Task item:
Print the data below exactly, but only the lines from the one containing "Pd 9.254 6.856 8.78" down to the one containing "Pd 1.463 1.633 13.148", inclusive.

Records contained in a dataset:
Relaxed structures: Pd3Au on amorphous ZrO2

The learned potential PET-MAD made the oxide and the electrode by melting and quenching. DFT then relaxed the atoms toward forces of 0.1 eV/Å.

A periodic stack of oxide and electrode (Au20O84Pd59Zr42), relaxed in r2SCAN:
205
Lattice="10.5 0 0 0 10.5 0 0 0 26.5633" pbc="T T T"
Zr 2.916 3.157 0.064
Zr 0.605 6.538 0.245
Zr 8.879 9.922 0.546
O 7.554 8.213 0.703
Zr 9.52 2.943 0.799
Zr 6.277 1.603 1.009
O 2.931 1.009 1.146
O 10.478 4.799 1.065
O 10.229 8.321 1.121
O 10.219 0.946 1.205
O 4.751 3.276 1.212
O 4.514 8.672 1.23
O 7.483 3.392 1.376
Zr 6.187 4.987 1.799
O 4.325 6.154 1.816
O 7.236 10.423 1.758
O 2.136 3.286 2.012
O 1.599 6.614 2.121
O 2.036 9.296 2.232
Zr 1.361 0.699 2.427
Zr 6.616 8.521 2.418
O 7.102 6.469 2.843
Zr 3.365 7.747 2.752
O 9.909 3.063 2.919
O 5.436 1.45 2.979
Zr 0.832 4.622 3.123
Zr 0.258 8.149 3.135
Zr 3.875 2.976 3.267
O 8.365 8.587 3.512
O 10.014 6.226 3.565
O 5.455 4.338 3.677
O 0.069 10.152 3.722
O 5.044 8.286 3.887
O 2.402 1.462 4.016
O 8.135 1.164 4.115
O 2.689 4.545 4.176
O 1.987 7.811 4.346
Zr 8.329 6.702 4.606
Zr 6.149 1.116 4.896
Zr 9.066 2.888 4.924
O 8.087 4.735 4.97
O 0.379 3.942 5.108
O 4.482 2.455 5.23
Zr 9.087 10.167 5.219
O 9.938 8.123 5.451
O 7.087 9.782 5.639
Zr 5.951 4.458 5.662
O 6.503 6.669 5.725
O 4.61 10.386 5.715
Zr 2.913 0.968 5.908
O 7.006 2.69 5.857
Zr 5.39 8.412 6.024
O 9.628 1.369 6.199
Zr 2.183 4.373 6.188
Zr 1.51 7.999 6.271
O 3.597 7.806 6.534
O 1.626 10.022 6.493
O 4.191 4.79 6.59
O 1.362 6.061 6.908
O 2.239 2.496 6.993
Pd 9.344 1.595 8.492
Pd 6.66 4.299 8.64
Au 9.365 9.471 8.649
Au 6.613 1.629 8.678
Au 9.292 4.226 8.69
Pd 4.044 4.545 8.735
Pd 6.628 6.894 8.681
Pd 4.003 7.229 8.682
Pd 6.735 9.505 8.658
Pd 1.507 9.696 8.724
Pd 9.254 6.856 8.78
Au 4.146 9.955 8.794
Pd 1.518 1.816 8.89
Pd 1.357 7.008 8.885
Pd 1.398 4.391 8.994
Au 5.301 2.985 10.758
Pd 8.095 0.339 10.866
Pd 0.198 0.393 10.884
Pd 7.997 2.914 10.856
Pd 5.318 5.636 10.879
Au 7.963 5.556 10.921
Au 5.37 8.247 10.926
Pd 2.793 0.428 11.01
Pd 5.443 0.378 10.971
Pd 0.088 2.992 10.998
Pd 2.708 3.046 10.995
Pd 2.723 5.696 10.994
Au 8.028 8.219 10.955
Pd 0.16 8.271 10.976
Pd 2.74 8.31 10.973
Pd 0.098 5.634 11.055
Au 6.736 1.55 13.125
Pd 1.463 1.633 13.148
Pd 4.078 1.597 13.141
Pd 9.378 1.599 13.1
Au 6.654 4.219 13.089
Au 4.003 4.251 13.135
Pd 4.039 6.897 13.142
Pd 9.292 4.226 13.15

Task output:
Pd 9.254 6.856 8.78
Au 4.146 9.955 8.794
Pd 1.518 1.816 8.89
Pd 1.357 7.008 8.885
Pd 1.398 4.391 8.994
Au 5.301 2.985 10.758
Pd 8.095 0.339 10.866
Pd 0.198 0.393 10.884
Pd 7.997 2.914 10.856
Pd 5.318 5.636 10.879
Au 7.963 5.556 10.921
Au 5.37 8.247 10.926
Pd 2.793 0.428 11.01
Pd 5.443 0.378 10.971
Pd 0.088 2.992 10.998
Pd 2.708 3.046 10.995
Pd 2.723 5.696 10.994
Au 8.028 8.219 10.955
Pd 0.16 8.271 10.976
Pd 2.74 8.31 10.973
Pd 0.098 5.634 11.055
Au 6.736 1.55 13.125
Pd 1.463 1.633 13.148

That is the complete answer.